Repeat the lines from the line with "DFT (r2SCAN) gives Ti4AlBi2" to the line with "DFT (r2SCAN) predicts that Ti3Rh2Cu" in the listing below, keeping both end lines and adding nothing.

····················

DFT (r2SCAN) predicts that scandium dioxide (C2/m) has a ratio of bulk to shear moduli (K/G) of 2.01, a longitudinal sound velocity of 8.87 km/s, a shear-wave speed c_s of 4.85 km/s, a v_m of 5.41 km/s, a Θ_D of 734 K and a minimum lattice thermal conductivity κ_min of 2.1 W m-1 K-1.
DFT (r2SCAN) predicts that LaHf2Ni9 (R-3m) (remark: metallic, and in good metals electrons carry most of the heat) has a ratio of bulk to shear moduli (K/G) of 2.49, a longitudinal sound velocity of 5.02 km/s, a shear-wave speed c_s of 2.57 km/s, a v_m of 2.88 km/s, a Θ_D of 359 K and a minimum lattice thermal conductivity κ_min of 0.99 W m-1 K-1.
DFT (r2SCAN) gives Ti4AlBi2 (I4/mcm) (remark: metallic, and in good metals electrons carry most of the heat) a ratio of bulk to shear moduli (K/G) of 1.63, a longitudinal sound velocity of 4.53 km/s, a shear-wave speed c_s of 2.63 km/s, a v_m of 2.92 km/s, a Θ_D of 318 K and a minimum lattice thermal conductivity κ_min of 0.73 W m-1 K-1.
DFT (r2SCAN) predicts that Ti3PdAl2C (Fd-3m) (remark: metallic, and in good metals electrons carry most of the heat) has a ratio of bulk to shear moduli (K/G) of 1.83, a longitudinal sound velocity of 7.34 km/s, a shear-wave speed c_s of 4.13 km/s, a v_m of 4.59 km/s, a Θ_D of 567 K and a minimum lattice thermal conductivity κ_min of 1.5 W m-1 K-1.
DFT (r2SCAN) predicts that Eu2BN2Br (R-3m) has a ratio of bulk to shear moduli (K/G) of 2.88, a longitudinal sound velocity of 3.65 km/s, a shear-wave speed c_s of 1.78 km/s, a v_m of 2.00 km/s, a Θ_D of 217 K and a minimum lattice thermal conductivity κ_min of 0.53 W m-1 K-1.
r2SCAN+rVV10 predicts that C16H12CuN8 (C2/c) has a ratio of bulk to shear moduli (K/G) of 3.64, a longitudinal sound velocity of 3.74 km/s, a shear-wave speed c_s of 1.68 km/s, a v_m of 1.89 km/s, a Θ_D of 255 K and a minimum lattice thermal conductivity κ_min of 0.81 W m-1 K-1.
r2SCAN+rVV10 predicts that cadmium sulfide (P63mc) has a ratio of bulk to shear moduli (K/G) of 3.93, a longitudinal sound velocity of 4.20 km/s, a shear-wave speed c_s of 1.83 km/s, a v_m of 2.07 km/s, a Θ_D of 210 K and a minimum lattice thermal conductivity κ_min of 0.51 W m-1 K-1. As measured, CdS (hexagonal, point group 6mm, P63mc) has a longitudinal speed of sound of 4500 m/s, or 4.5 km/s (single crystal, extensional mode) and a transverse speed of sound of 1800 m/s (single crystal, shear mode). As measured, CdS (wurtzite, P63mc) has a Debye temperature of 219 K (0 K).
DFT (r2SCAN) predicts that Ti3Rh2Cu (Cmmm) (remark: metallic, and in good metals electrons carry most of the heat) has a ratio of bulk to shear moduli (K/G) of 3.99, a longitudinal sound velocity of 5.61 km/s, a shear-wave speed c_s of 2.43 km/s, a v_m of 2.75 km/s, a Θ_D of 335 K and a minimum lattice thermal conductivity κ_min of 0.98 W m-1 K-1.
DFT (r2SCAN) gives Hf3Ni4As4 (I-42m) a ratio of bulk to shear moduli (K/G) of 1.88, a longitudinal sound velocity of 4.94 km/s, a shear-wave speed c_s of 2.75 km/s, a v_m of 3.07 km/s, a Θ_D of 354 K and a minimum lattice thermal conductivity κ_min of 0.87 W m-1 K-1.
DFT (r2SCAN) predicts that Ta2Ni2GeSi (Pmc21) (remark: metallic, and in good metals electrons carry most of the heat) has a ratio of bulk to shear moduli (K/G) of 2.37, a longitudinal sound velocity of 5.49 km/s, a shear-wave speed c_s of 2.85 km/s, a v_m of 3.19 km/s, a Θ_D of 398 K and a minimum lattice thermal conductivity κ_min of 1.1 W m-1 K-1.
DFT (r2SCAN) predicts that BaMgAgGa2 (Imm2) (remark: metallic, and in good metals electrons carry most of the heat) has a ratio of bulk to shear moduli (K/G) of 1.87, a longitudinal sound velocity of 3.82 km/s, a shear-wave speed c_s of 2.13 km/s, a v_m of 2.38 km/s, a Θ_D of 245 K and a minimum lattice thermal conductivity κ_min of 0.54 W m-1 K-1.
DFT (r2SCAN) gives Hf3Mo (Immm) (remark: metallic, and in good metals electrons carry most of the heat) a ratio of bulk to shear moduli (K/G) of 2.07, a longitudinal sound velocity of 4.03 km/s, a shear-wave speed c_s of 2.18 km/s, a v_m of 2.43 km/s, a Θ_D of 265 K and a minimum lattice thermal conductivity κ_min of 0.63 W m-1 K-1.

····················

ANSWER TO THIS PROBLEM –
DFT (r2SCAN) gives Ti4AlBi2 (I4/mcm) (remark: metallic, and in good metals electrons carry most of the heat) a ratio of bulk to shear moduli (K/G) of 1.63, a longitudinal sound velocity of 4.53 km/s, a shear-wave speed c_s of 2.63 km/s, a v_m of 2.92 km/s, a Θ_D of 318 K and a minimum lattice thermal conductivity κ_min of 0.73 W m-1 K-1.
DFT (r2SCAN) predicts that Ti3PdAl2C (Fd-3m) (remark: metallic, and in good metals electrons carry most of the heat) has a ratio of bulk to shear moduli (K/G) of 1.83, a longitudinal sound velocity of 7.34 km/s, a shear-wave speed c_s of 4.13 km/s, a v_m of 4.59 km/s, a Θ_D of 567 K and a minimum lattice thermal conductivity κ_min of 1.5 W m-1 K-1.
DFT (r2SCAN) predicts that Eu2BN2Br (R-3m) has a ratio of bulk to shear moduli (K/G) of 2.88, a longitudinal sound velocity of 3.65 km/s, a shear-wave speed c_s of 1.78 km/s, a v_m of 2.00 km/s, a Θ_D of 217 K and a minimum lattice thermal conductivity κ_min of 0.53 W m-1 K-1.
r2SCAN+rVV10 predicts that C16H12CuN8 (C2/c) has a ratio of bulk to shear moduli (K/G) of 3.64, a longitudinal sound velocity of 3.74 km/s, a shear-wave speed c_s of 1.68 km/s, a v_m of 1.89 km/s, a Θ_D of 255 K and a minimum lattice thermal conductivity κ_min of 0.81 W m-1 K-1.
r2SCAN+rVV10 predicts that cadmium sulfide (P63mc) has a ratio of bulk to shear moduli (K/G) of 3.93, a longitudinal sound velocity of 4.20 km/s, a shear-wave speed c_s of 1.83 km/s, a v_m of 2.07 km/s, a Θ_D of 210 K and a minimum lattice thermal conductivity κ_min of 0.51 W m-1 K-1. As measured, CdS (hexagonal, point group 6mm, P63mc) has a longitudinal speed of sound of 4500 m/s, or 4.5 km/s (single crystal, extensional mode) and a transverse speed of sound of 1800 m/s (single crystal, shear mode). As measured, CdS (wurtzite, P63mc) has a Debye temperature of 219 K (0 K).
DFT (r2SCAN) predicts that Ti3Rh2Cu (Cmmm) (remark: metallic, and in good metals electrons carry most of the heat) has a ratio of bulk to shear moduli (K/G) of 3.99, a longitudinal sound velocity of 5.61 km/s, a shear-wave speed c_s of 2.43 km/s, a v_m of 2.75 km/s, a Θ_D of 335 K and a minimum lattice thermal conductivity κ_min of 0.98 W m-1 K-1.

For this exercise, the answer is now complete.